> [Task item] Where does the string "Lattice" appear in the material? Copy each line that holds it.

▼▼▼

Ge 2.848 4.942 43.788
Ge 6.412 4.942 43.788
Ni 2.848 7.459 43.757
Ni 6.412 7.459 43.757
Ge 2.848 9.976 43.788
Ge 6.412 9.976 43.788

The slab of Pnma Sr3GeO(100) alone (14 Ge, 14 O and 42 Sr atoms), relaxed in r2SCAN+rVV10:
70
Lattice="7.1282 0 0 0 10.0686 0 0 0 38.4" pbc="T T F"
Sr 1.279 0.061 7.245
Sr 1.278 4.978 7.243
Sr 3.939 2.519 8.32
O 3.374 0.057 8.54
O 3.373 4.974 8.537
Sr 3.493 7.553 8.573
Ge 0.22 7.553 8.663
Ge 0.11 2.516 8.77
Sr 5.58 5.208 9.993
Sr 5.577 9.895 9.995
Sr 2.047 0.258 10.607
Sr 2.046 4.777 10.605
Ge 3.642 7.553 11.957
O 7.118 0.014 12.095
Sr 6.74 2.518 12.086
O 7.119 5.019 12.094
Sr 0.336 7.552 12.068
Ge 3.582 2.519 12.269
Sr 5.174 5.329 13.691
Sr 5.174 9.774 13.691
Sr 1.61 0.295 14.033
Sr 1.61 4.74 14.033
Ge 7.101 7.551 15.524
O 3.564 0 15.641
Sr 3.969 2.517 15.596
O 3.564 5.034 15.641
Sr 3.159 7.551 15.686
Ge 0.027 2.517 15.758
Sr 5.518 5.329 17.249
Sr 5.518 9.774 17.249
Sr 1.954 0.295 17.591
Sr 1.954 4.74 17.591
Ge 3.591 7.551 19.082
O 0 0 19.199
Sr 6.723 2.517 19.154
O 0 5.034 19.199
Sr 0.405 7.551 19.244
Ge 3.537 2.517 19.317
Sr 5.174 5.329 20.808
Sr 5.174 9.774 20.808
Sr 1.61 0.295 21.149
Sr 1.61 4.74 21.149
Ge 7.101 7.551 22.64
Sr 3.969 2.517 22.713
O 3.564 0 22.758
O 3.564 5.034 22.758
Sr 3.159 7.551 22.803
Ge 0.027 2.517 22.875
Sr 5.518 5.329 24.366
Sr 5.518 9.774 24.366
Sr 1.954 0.295 24.708
Sr 1.954 4.74 24.708
Ge 3.548 7.551 26.188
Sr 6.802 2.517 26.319
O 0.021 5.045 26.303
Sr 0.375 7.551 26.307
O 0.02 10.057 26.303
Ge 3.497 2.517 26.456
Sr 5.104 5.267 27.81
Sr 5.104 9.835 27.81
Sr 1.572 0.167 28.393
Sr 1.571 4.866 28.393
Ge 7.001 7.55 29.639
Ge 6.91 2.516 29.709
Sr 3.633 2.516 29.806
O 3.772 5.084 29.851
O 3.772 10.018 29.851
Sr 3.23 7.551 29.971
Sr 5.853 5.084 31.172
Sr 5.853 10.017 31.172

The interface (34 Ge, 60 Ni, 14 O and 42 Sr atoms), relaxed in r2SCAN+rVV10:
150
Lattice="7.1282 0 0 0 10.0686 0 0 0 50.4" pbc="T T F"
Sr 1.279 0.061 6.769
Sr 1.278 4.978 6.767
Sr 3.939 2.519 7.844
O 3.374 0.057 8.065
O 3.373 4.974 8.061
Sr 3.493 7.553 8.097
Ge 0.22 7.553 8.187
Ge 0.11 2.516 8.294
Sr 5.58 5.208 9.518
Sr 5.577 9.895 9.519
Sr 2.047 0.258 10.131
Sr 2.046 4.777 10.129
Ge 3.642 7.553 11.481
O 7.118 0.014 11.619
Sr 6.74 2.518 11.61
O 7.119 5.019 11.618
Sr 0.336 7.552 11.592
Ge 3.582 2.519 11.793
Sr 5.174 5.329 13.215
Sr 5.174 9.774 13.215
Sr 1.61 0.295 13.557
Sr 1.61 4.74 13.557
Ge 7.101 7.551 15.048
Sr 3.969 2.517 15.12
O 3.564 0 15.165
O 3.564 5.034 15.165
Sr 3.159 7.551 15.21
Ge 0.027 2.517 15.282
Sr 5.518 5.329 16.773
Sr 5.518 9.774 16.773
Sr 1.954 0.295 17.115
Sr 1.954 4.74 17.115
Ge 3.591 7.551 18.606
O 0 0 18.724
Sr 6.723 2.517 18.678
O 0 5.034 18.724
Ge 3.537 2.517 18.841
Sr 0.405 7.551 18.768
Sr 5.174 5.329 20.332
Sr 5.174 9.774 20.332
Sr 1.61 0.295 20.674
Sr 1.61 4.74 20.674
Sr 3.969 2.517 22.237
Ge 7.101 7.551 22.165
O 3.564 0 22.282
O 3.564 5.034 22.282
Sr 3.159 7.551 22.327
Ge 0.027 2.517 22.399
Sr 5.518 5.329 23.89
Sr 5.518 9.774 23.89
Sr 1.954 0.295 24.232
Sr 1.954 4.74 24.232
Ge 3.564 7.551 25.618
Sr 6.838 2.516 25.845
O 0.016 5.043 25.777
Sr 0.326 7.551 25.81
O 0.016 10.058 25.777
Ge 3.555 2.516 25.883
Sr 5.053 5.233 27.405
Sr 5.053 9.867 27.406
Sr 1.608 0.098 27.872
Sr 1.608 4.933 27.872
Ge 6.964 7.549 29.001
Ge 6.845 2.514 29.103
O 3.605 5.071 29.312
O 3.605 10.025 29.312
Sr 3.286 2.515 29.817
Sr 2.985 7.55 29.976
Sr 5.826 5.104 30.69
Sr 5.827 9.994 30.691
Ge 0.575 2.509 32.687
Ge 0.583 7.543 32.729
Ge 4.2 2.508 32.874
Ni 0.666 5.022 32.881
Ni 4.07 5.022 32.895
Ge 4.203 7.543 32.891
Ni 0.666 10.063 32.882
Ni 4.07 10.063 32.894
Ni 5.962 1.249 33.914
Ni 2.363 1.291 33.939
Ni 2.363 3.725 33.938
Ni 5.962 3.768 33.914
Ni 5.962 6.28 33.921
Ni 2.366 8.764 33.949
Ni 5.962 8.805 33.921
Ni 2.366 6.321 33.951
Ni 0.581 2.508 35.193
Ni 4.178 2.509 35.242
Ni 0.582 7.543 35.208
Ge 0.6 5.023 35.254
Ge 4.165 5.024 35.251
Ni 4.178 7.543 35.252
Ge 0.6 10.062 35.254
Ge 4.165 10.061 35.251
Ni 5.947 1.247 36.446
Ni 2.376 1.254 36.439
Ni 2.376 3.763 36.438
Ni 5.947 3.769 36.446
Ni 2.376 6.286 36.444
Ni 5.947 6.28 36.448
Ni 2.376 8.799 36.443
Ni 5.947 8.805 36.448
Ge 0.595 2.508 37.68
Ge 4.162 2.508 37.707
Ni 0.599 5.024 37.689
Ni 4.157 5.024 37.679
Ge 0.595 7.542 37.686
Ge 4.162 7.542 37.71
Ni 0.599 10.06 37.689
Ni 4.157 10.06 37.679
Ni 2.378 1.249 38.919
Ni 5.943 1.249 38.919
Ni 2.378 3.766 38.919
Ni 5.943 3.766 38.919
Ni 2.378 6.283 38.919
Ni 5.943 6.283 38.919
Ni 2.378 8.8 38.919
Ni 5.943 8.8 38.919
Ge 0.597 5.026 40.144
Ge 4.161 5.026 40.144
Ge 0.597 10.061 40.144
Ge 4.161 10.061 40.144
Ni 0.596 2.509 40.17
Ni 4.16 2.509 40.17
Ni 0.596 7.543 40.17
Ni 4.16 7.543 40.17
Ni 2.379 1.256 41.346
Ni 5.943 1.256 41.346
Ni 2.379 3.765 41.346
Ni 5.944 3.765 41.346
Ni 2.379 6.291 41.346
Ni 5.943 6.291 41.346
Ni 2.379 8.8 41.346
Ni 5.944 8.8 41.346
Ni 0.597 5.028 42.587
Ni 4.161 5.028 42.587
Ni 0.597 10.063 42.587
Ni 4.161 10.063 42.587
Ge 0.599 2.51 42.714
Ge 4.163 2.51 42.714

▲▲▲

> [Output below]
Lattice="7.1282 0 0 0 10.0686 0 0 0 38.4" pbc="T T F"
Lattice="7.1282 0 0 0 10.0686 0 0 0 50.4" pbc="T T F"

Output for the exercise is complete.